* _Task description_: Search the entries for the word "complex". Copy every line that holds it.
Start of Block
Estimated by a model fitted to DFT

tetragonal TaMoN(001)/hexagonal Tm(10-10) | surrogate r2SCAN+rVV10 | work of separation: 2.51 J/m^2
Fm-3m YH2(111) on I4/mmm TiAl3(001) | surrogate r2SCAN+rVV10 | work of separation: 1.99 J/m^2
cubic NbFeSb(110)/tetragonal CuGaS2(110) | surrogate r2SCAN+rVV10 | work of separation: 1.45 J/m^2
cubic TbMg(100)/hexagonal Zr(0001) | surrogate r2SCAN+rVV10 | work of separation: 2.65 J/m^2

Surrogate-model predictions

Calculations on Cu replacing Hf adjacent to B replacing Hf (Cu$_\text{Hf}$–B$_\text{Hf}$) in monoclinic HfO$_2$ (P2$_1$/c) with surrogate HSE06 (remark: shallow levels aren't counted) yield a (2+/1+) CTL above the VBM of 0.35 eV.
These calculated values have been blurred a little, so none is exact.

The approximate r2SCAN (Ansatz, on VASP's structure, k points: 4) data give the segregation energy relative to the bulk for substitutional Ga on Si site 3 (2 Ti and 3 Si neighbors) in layer 1 of the a-Ti0.50Si0.50/Si interface (sample 15) as -0.9 eV.
The pair binding energy for (Ge_{C}-S_{C})⁺ from Ge_{C}⁰ + S_{C}⁺ (energy cost of separating the pair) that approximate HSE06 assigns to Ge on C's site next to S on C's site in C (Fd-3m) is about -0.2 eV.
The approximate HSE06 + spin-orbit coupling result for the band offset VBM(In0.5Al0.5As0.5P0.5) − VBM(InP) of In0.5Al0.5As0.5P0.5/InP on InP(110) is about 0.08 eV.
Applied to N on O's site next to Ti on Hf's site in HfZrO4 (Pc, an ordered alloy), approximate HSE06 gives the pair binding energy for neutral defects (energy cost of separating the pair) as about -0.2 eV.
With the approximate dielectric-dependent hybrid + spin-orbit coupling functional, the band offset VBM(CaZrO3) − VBM(KNbO3) for the interface of calcium zirconate with potassium niobate (substrate: CaZrO3(001)) works out to about -0.52 eV.
Checked the approximate r2SCAN (VASP, relaxed) segregation energy relative to the bulk for Sb for Si in plane 2 (site 4, with 2 Ni and 3 Si as neighbours) at a contact of amorphous Ni0.50Si0.50 on Si, sample 1 and got about -0.6 eV.
The value we adopt for the approximate HSE06 (-/0) acceptor level above the valence band of vanadium (V, which isn't a vacancy) on Si's site next to interstitial C in 4H-SiC (P63mc) is 1.6 eV.
For a Σ13(510) grain boundary in rhodium with one boron atom occupying interstice 3 and another replacing the host atom at the compressed site, approximate r2SCAN gives the mean segregation energy ΔE_seg per point defect as -0.7 eV.
As for the carbon-oxygen pair (C_{Si}–O_{i}) in beta-Si3N4 (remark: some electrons of C_Si–O_i(-6) may be the host's own; C_Si–O_i(-6) may not be converged; C_Si–O_i can rearrange into a lower defect), the metastable (6-/5-) transition level above the valence band with approximate r2SCAN comes out at about 4.71 eV.
The highest transition-state energy among solute hops that approximate HSE06 assigns to diffusion of silicon-site phosphorus via silicon vacancies in cubic SiC (F-43m, 3C, q = 0, unpaired electrons: 1) is 4.9 eV.
The approximate HSE06 functional places the 2D migration barrier in the (0 0 1) plane for Ti migration by the vacancy mechanism in GaN (P63mc, wurtzite, on Ga's site, paired with a vacancy of Ga, charge -2) at 2.52 eV.
Within the approximate HSE06 approximation, the interfacial segregation energy relative to bulk Si0.75Ge0.25 for Se in place of Ge or Si at the interface of Si on Si0.75Ge0.25(001) (1.66×10¹⁴ per cm²) (remark: the alloy is an ordered stand-in) takes the value -0.03 eV.
Within the approximate r2SCAN approximation, the interfacial segregation energy relative to bulk GaAs for Al0.5Ga0.5As on (001) GaAs with O substitution for As at the interface (2D concentration of 1.56×10¹⁴ atoms per cm²) takes the value -1.07 eV.
Within approximate HSE06, the (+/3+) transition level above the valence band for Ge on Y's site next to a vacancy of O in cubic Y2O3 (Ia-3) comes to about 2.5 eV.

Estimated by a model fitted to DFT

According to ML-estimated HSE06, the Nb_Hf-Be_i complex in monoclinic HfO2 has a binding energy of the complex formed via Nb_Hf(-1) + Be_i(-1) → Nb_Hf–Be_i(-2) of 0.25 eV.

Machine-learning estimates, not calculations

Crystal  Functional  Remark  Result
TaRu(111)/NaScO₂(101̄4) interface  surrogate r2SCAN+rVV10  this method failed a lab check: work of separation  work of separation per unit area 1.4 J/m^2
CuAl2-type ditantalum silicide (101)/Cu₃Au(111) interface  surrogate r2SCAN+rVV10  this method has passed no lab check, and failed one on pairs that react  interface separation energy 3.54 J/m^2
titanium aluminide (101)/titanium(III) oxide (0001) interface  surrogate r2SCAN+rVV10  -  work of separation per unit area 2.34 J/m^2
germanium(110)/rubidium hexachloroplatinate (110) interface  surrogate r2SCAN+rVV10  -  work of separation per unit area 0.57 J/m^2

This document contains no calculations or measurements, only machine-learned estimates of what each named method would give. Some random noise has been added.

Our estimated r2SCAN estimate of the interface segregation energy (lowest-energy interface site minus semiconductor bulk site) for the Mg/Si(111) heterointerface hosting O at an interstitial site (remark: an idealized interface) is -1.68 eV.
We report the estimated HSE06 pair binding energy for a complex of the Ge-on-Si substitution and Co at an interstitial site at nearest-neighbour separation in silicon (remark: all defects neutral) as about 0.30 eV.
For In(101) deposited over Si at a dose of 2.7e14 cm^-2 on Nb-ended 211 MAX-type Nb2AlC(0001) (remark: not checked against measurements), the estimated r2SCAN separation energy per unit area (after relaxation, impurity kept on the side that minimizes the energy) is about 2.4 J/m2.
The estimated r2SCAN data give the relaxed interfacial work of separation for an overlayer of Pt(001) on Fe2P-type Pd2Si(11-21) with 7.5 atoms/nm² of Cr at the buried interface (remark: not checked against measurements) as about 2.90 J/m2.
End of Block
* _Response to this task_:
According to ML-estimated HSE06, the Nb_Hf-Be_i complex in monoclinic HfO2 has a binding energy of the complex formed via Nb_Hf(-1) + Be_i(-1) → Nb_Hf–Be_i(-2) of 0.25 eV.
We report the estimated HSE06 pair binding energy for a complex of the Ge-on-Si substitution and Co at an interstitial site at nearest-neighbour separation in silicon (remark: all defects neutral) as about 0.30 eV.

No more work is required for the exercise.